#### Aim of the task
Where does the word "field" show up in the records? Copy every line that holds it.
● ● ● ●
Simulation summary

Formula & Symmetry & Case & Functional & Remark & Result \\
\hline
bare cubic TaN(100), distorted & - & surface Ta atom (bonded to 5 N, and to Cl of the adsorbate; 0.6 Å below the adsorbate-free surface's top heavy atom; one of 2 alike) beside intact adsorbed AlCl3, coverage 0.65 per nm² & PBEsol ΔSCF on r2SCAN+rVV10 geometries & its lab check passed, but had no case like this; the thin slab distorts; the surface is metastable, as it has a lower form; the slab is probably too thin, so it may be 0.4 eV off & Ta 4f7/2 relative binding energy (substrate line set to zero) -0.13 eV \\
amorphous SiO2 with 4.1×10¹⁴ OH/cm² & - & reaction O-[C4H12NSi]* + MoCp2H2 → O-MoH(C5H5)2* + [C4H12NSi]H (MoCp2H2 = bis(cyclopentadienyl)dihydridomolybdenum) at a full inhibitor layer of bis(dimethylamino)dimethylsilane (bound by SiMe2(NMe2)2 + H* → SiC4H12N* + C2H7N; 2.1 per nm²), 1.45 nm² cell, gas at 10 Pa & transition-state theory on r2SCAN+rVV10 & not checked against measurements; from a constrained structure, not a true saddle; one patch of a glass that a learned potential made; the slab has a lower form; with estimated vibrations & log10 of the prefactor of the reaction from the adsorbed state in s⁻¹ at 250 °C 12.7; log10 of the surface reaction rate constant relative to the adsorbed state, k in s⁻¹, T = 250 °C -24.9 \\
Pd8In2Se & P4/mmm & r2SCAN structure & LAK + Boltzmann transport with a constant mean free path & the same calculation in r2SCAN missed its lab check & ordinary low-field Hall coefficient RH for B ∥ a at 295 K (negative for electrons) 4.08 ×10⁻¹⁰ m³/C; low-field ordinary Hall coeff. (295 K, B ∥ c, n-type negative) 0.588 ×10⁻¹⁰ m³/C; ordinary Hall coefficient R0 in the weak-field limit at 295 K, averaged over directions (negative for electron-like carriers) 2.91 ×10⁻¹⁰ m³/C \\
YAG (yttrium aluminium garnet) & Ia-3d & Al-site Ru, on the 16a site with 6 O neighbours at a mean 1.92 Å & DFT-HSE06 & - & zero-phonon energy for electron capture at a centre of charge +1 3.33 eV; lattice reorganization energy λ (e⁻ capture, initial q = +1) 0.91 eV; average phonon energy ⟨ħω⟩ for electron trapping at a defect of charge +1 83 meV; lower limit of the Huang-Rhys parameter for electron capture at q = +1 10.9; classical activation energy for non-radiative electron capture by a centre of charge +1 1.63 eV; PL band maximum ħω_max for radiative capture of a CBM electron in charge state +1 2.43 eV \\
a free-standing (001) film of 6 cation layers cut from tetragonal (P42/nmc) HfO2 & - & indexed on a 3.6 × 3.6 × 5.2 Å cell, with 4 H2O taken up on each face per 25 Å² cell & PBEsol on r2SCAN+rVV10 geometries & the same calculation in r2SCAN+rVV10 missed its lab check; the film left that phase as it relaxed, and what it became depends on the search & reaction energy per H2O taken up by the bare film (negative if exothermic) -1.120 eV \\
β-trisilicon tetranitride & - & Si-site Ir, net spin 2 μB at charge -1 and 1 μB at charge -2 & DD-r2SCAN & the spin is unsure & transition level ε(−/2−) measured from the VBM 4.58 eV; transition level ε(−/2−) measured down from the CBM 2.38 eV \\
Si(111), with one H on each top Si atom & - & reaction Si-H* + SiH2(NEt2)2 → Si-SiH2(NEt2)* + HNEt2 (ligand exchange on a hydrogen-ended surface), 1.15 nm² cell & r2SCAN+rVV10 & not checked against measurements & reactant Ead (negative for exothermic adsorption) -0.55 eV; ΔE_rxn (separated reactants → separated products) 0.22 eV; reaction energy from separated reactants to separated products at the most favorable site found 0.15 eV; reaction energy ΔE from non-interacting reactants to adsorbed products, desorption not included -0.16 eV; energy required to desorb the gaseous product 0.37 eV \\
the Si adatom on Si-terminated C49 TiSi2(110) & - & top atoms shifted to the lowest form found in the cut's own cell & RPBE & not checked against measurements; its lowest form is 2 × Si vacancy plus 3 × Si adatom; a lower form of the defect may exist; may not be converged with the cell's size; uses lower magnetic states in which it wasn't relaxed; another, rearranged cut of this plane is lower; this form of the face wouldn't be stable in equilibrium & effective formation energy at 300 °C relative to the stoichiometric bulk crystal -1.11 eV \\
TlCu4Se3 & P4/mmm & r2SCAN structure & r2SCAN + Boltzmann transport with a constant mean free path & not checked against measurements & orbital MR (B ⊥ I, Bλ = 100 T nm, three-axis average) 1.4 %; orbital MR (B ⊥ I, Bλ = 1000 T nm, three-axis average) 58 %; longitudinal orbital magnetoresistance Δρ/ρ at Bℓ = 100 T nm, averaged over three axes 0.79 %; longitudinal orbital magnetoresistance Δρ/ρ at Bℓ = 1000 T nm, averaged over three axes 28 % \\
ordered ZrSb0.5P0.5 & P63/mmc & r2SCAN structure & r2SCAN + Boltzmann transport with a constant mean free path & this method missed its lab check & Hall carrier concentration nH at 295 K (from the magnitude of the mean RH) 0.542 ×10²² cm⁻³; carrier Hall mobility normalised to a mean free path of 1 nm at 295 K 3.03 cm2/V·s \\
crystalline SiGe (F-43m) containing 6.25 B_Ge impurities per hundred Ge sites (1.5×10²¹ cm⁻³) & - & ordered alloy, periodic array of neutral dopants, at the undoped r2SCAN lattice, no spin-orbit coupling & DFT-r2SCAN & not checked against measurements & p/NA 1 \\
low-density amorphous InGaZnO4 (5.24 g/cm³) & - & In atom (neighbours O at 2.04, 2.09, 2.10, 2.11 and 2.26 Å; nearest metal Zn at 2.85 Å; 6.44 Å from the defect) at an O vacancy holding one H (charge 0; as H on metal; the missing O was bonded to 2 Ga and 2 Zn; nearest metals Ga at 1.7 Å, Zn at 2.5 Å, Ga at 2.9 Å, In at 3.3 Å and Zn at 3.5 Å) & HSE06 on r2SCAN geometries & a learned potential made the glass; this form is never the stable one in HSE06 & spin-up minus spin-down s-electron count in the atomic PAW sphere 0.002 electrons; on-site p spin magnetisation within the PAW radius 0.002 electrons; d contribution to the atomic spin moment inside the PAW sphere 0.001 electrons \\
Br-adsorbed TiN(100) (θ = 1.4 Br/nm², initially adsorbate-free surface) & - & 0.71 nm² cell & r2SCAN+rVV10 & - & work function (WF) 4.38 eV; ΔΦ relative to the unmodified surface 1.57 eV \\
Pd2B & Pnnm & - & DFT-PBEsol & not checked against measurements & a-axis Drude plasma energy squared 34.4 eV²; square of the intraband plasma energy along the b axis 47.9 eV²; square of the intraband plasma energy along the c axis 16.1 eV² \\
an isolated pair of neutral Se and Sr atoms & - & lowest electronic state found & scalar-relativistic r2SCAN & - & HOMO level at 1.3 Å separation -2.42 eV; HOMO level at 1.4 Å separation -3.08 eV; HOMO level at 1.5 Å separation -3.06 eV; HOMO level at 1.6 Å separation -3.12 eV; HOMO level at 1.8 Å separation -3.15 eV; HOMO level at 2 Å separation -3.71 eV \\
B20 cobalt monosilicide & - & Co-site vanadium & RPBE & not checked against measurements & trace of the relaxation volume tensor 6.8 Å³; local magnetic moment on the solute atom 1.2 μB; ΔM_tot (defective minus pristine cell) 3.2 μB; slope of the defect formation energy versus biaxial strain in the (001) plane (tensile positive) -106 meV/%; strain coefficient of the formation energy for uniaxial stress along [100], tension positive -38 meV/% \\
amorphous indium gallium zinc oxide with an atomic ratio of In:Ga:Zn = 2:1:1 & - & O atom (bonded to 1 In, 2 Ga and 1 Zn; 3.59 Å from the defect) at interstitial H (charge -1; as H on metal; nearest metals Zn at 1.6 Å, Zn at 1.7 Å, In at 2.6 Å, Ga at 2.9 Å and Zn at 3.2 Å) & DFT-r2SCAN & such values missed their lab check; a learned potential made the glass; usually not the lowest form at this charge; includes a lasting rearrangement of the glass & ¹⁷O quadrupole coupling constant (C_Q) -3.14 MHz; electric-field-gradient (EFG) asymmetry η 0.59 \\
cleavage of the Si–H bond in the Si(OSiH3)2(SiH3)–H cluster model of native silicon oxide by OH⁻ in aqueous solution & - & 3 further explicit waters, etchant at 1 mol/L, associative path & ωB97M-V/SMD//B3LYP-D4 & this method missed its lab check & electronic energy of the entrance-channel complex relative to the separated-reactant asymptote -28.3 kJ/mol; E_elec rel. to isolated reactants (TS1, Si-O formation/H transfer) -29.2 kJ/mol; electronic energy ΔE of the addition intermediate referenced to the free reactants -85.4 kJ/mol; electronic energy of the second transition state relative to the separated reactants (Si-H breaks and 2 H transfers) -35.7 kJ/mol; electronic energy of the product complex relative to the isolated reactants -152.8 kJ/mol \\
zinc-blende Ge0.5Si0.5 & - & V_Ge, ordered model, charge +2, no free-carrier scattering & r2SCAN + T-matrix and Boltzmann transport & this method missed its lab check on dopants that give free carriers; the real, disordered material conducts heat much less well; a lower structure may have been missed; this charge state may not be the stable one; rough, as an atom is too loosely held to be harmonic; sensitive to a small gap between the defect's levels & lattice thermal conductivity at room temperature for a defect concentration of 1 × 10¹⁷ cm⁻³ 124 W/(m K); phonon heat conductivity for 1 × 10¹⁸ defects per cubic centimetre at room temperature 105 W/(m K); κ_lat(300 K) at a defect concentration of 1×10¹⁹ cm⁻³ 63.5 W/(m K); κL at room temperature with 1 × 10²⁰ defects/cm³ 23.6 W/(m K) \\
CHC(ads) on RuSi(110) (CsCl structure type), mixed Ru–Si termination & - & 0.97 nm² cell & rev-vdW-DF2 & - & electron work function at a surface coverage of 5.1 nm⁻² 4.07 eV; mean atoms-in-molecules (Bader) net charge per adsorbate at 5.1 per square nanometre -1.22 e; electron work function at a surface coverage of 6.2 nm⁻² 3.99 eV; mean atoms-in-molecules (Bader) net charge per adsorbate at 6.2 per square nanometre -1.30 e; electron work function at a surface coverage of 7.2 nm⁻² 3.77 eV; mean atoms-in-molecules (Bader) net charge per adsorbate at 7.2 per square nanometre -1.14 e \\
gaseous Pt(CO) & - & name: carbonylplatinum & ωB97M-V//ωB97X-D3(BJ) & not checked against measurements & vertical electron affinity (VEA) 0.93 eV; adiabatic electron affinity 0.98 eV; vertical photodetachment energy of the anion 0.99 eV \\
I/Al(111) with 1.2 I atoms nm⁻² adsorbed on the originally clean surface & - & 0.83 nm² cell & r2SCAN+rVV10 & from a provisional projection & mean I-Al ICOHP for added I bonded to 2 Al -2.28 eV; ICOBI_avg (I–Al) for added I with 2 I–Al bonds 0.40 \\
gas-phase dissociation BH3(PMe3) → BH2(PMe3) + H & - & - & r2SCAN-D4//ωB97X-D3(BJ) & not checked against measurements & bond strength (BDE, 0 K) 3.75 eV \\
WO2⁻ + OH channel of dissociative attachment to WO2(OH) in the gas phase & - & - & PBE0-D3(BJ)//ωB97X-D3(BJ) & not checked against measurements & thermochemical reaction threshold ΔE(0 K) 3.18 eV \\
● ● ● ●
#### Expected answer
Pd8In2Se & P4/mmm & r2SCAN structure & LAK + Boltzmann transport with a constant mean free path & the same calculation in r2SCAN missed its lab check & ordinary low-field Hall coefficient RH for B ∥ a at 295 K (negative for electrons) 4.08 ×10⁻¹⁰ m³/C; low-field ordinary Hall coeff. (295 K, B ∥ c, n-type negative) 0.588 ×10⁻¹⁰ m³/C; ordinary Hall coefficient R0 in the weak-field limit at 295 K, averaged over directions (negative for electron-like carriers) 2.91 ×10⁻¹⁰ m³/C \\
amorphous indium gallium zinc oxide with an atomic ratio of In:Ga:Zn = 2:1:1 & - & O atom (bonded to 1 In, 2 Ga and 1 Zn; 3.59 Å from the defect) at interstitial H (charge -1; as H on metal; nearest metals Zn at 1.6 Å, Zn at 1.7 Å, In at 2.6 Å, Ga at 2.9 Å and Zn at 3.2 Å) & DFT-r2SCAN & such values missed their lab check; a learned potential made the glass; usually not the lowest form at this charge; includes a lasting rearrangement of the glass & ¹⁷O quadrupole coupling constant (C_Q) -3.14 MHz; electric-field-gradient (EFG) asymmetry η 0.59 \\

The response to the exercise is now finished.